= Directions =
Would you write out all the records again, exactly?

= Available records =
+ + + +
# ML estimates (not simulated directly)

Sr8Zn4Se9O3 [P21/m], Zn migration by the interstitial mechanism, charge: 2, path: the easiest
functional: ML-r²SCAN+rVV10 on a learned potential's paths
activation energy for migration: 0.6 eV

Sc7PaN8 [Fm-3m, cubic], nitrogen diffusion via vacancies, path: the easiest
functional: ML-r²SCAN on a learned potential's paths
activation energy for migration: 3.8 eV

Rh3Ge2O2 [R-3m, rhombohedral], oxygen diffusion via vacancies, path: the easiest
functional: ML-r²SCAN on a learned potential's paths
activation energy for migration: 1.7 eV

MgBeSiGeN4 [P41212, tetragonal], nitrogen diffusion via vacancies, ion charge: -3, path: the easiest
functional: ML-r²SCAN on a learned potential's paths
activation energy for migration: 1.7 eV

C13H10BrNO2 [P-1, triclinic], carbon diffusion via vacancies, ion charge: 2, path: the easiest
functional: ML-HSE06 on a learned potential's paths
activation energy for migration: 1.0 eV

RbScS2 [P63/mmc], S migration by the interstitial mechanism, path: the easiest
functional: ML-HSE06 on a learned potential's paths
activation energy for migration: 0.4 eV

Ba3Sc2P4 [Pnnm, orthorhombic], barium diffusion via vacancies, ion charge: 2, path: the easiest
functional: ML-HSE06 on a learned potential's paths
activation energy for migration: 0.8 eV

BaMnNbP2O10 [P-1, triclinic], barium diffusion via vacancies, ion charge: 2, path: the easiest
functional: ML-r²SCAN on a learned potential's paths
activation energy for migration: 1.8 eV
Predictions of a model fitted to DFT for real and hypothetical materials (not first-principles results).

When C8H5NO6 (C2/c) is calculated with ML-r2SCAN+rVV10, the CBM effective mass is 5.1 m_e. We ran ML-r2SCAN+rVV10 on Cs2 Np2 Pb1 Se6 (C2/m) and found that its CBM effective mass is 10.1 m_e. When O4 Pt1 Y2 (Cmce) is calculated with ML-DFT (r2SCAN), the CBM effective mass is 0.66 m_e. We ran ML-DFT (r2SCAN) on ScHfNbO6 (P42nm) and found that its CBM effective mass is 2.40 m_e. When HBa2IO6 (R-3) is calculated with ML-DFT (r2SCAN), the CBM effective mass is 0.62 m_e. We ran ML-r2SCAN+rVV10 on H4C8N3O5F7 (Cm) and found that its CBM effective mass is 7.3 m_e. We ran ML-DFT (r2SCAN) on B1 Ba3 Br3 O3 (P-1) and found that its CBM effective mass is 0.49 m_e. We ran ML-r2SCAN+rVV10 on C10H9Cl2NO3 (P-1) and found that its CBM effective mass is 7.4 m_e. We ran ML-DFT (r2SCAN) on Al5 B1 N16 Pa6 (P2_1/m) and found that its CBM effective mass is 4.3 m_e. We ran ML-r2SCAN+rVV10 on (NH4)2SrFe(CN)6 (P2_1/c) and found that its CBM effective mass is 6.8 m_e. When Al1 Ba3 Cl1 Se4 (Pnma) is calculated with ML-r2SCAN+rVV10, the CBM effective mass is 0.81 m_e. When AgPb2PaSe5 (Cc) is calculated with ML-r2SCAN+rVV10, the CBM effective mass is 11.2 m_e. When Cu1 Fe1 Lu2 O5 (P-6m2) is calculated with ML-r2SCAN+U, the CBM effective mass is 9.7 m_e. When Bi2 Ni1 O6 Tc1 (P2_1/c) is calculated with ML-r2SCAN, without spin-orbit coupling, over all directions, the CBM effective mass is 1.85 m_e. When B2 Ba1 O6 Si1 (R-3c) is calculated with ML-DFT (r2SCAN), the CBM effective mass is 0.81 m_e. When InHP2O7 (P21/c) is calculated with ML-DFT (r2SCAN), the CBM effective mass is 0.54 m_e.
+ + + +
= Response below =
# ML estimates (not simulated directly)

Sr8Zn4Se9O3 [P21/m], Zn migration by the interstitial mechanism, charge: 2, path: the easiest
functional: ML-r²SCAN+rVV10 on a learned potential's paths
activation energy for migration: 0.6 eV

Sc7PaN8 [Fm-3m, cubic], nitrogen diffusion via vacancies, path: the easiest
functional: ML-r²SCAN on a learned potential's paths
activation energy for migration: 3.8 eV

Rh3Ge2O2 [R-3m, rhombohedral], oxygen diffusion via vacancies, path: the easiest
functional: ML-r²SCAN on a learned potential's paths
activation energy for migration: 1.7 eV

MgBeSiGeN4 [P41212, tetragonal], nitrogen diffusion via vacancies, ion charge: -3, path: the easiest
functional: ML-r²SCAN on a learned potential's paths
activation energy for migration: 1.7 eV

C13H10BrNO2 [P-1, triclinic], carbon diffusion via vacancies, ion charge: 2, path: the easiest
functional: ML-HSE06 on a learned potential's paths
activation energy for migration: 1.0 eV

RbScS2 [P63/mmc], S migration by the interstitial mechanism, path: the easiest
functional: ML-HSE06 on a learned potential's paths
activation energy for migration: 0.4 eV

Ba3Sc2P4 [Pnnm, orthorhombic], barium diffusion via vacancies, ion charge: 2, path: the easiest
functional: ML-HSE06 on a learned potential's paths
activation energy for migration: 0.8 eV

BaMnNbP2O10 [P-1, triclinic], barium diffusion via vacancies, ion charge: 2, path: the easiest
functional: ML-r²SCAN on a learned potential's paths
activation energy for migration: 1.8 eV
Predictions of a model fitted to DFT for real and hypothetical materials (not first-principles results).

When C8H5NO6 (C2/c) is calculated with ML-r2SCAN+rVV10, the CBM effective mass is 5.1 m_e. We ran ML-r2SCAN+rVV10 on Cs2 Np2 Pb1 Se6 (C2/m) and found that its CBM effective mass is 10.1 m_e. When O4 Pt1 Y2 (Cmce) is calculated with ML-DFT (r2SCAN), the CBM effective mass is 0.66 m_e. We ran ML-DFT (r2SCAN) on ScHfNbO6 (P42nm) and found that its CBM effective mass is 2.40 m_e. When HBa2IO6 (R-3) is calculated with ML-DFT (r2SCAN), the CBM effective mass is 0.62 m_e. We ran ML-r2SCAN+rVV10 on H4C8N3O5F7 (Cm) and found that its CBM effective mass is 7.3 m_e. We ran ML-DFT (r2SCAN) on B1 Ba3 Br3 O3 (P-1) and found that its CBM effective mass is 0.49 m_e. We ran ML-r2SCAN+rVV10 on C10H9Cl2NO3 (P-1) and found that its CBM effective mass is 7.4 m_e. We ran ML-DFT (r2SCAN) on Al5 B1 N16 Pa6 (P2_1/m) and found that its CBM effective mass is 4.3 m_e. We ran ML-r2SCAN+rVV10 on (NH4)2SrFe(CN)6 (P2_1/c) and found that its CBM effective mass is 6.8 m_e. When Al1 Ba3 Cl1 Se4 (Pnma) is calculated with ML-r2SCAN+rVV10, the CBM effective mass is 0.81 m_e. When AgPb2PaSe5 (Cc) is calculated with ML-r2SCAN+rVV10, the CBM effective mass is 11.2 m_e. When Cu1 Fe1 Lu2 O5 (P-6m2) is calculated with ML-r2SCAN+U, the CBM effective mass is 9.7 m_e. When Bi2 Ni1 O6 Tc1 (P2_1/c) is calculated with ML-r2SCAN, without spin-orbit coupling, over all directions, the CBM effective mass is 1.85 m_e. When B2 Ba1 O6 Si1 (R-3c) is calculated with ML-DFT (r2SCAN), the CBM effective mass is 0.81 m_e. When InHP2O7 (P21/c) is calculated with ML-DFT (r2SCAN), the CBM effective mass is 0.54 m_e.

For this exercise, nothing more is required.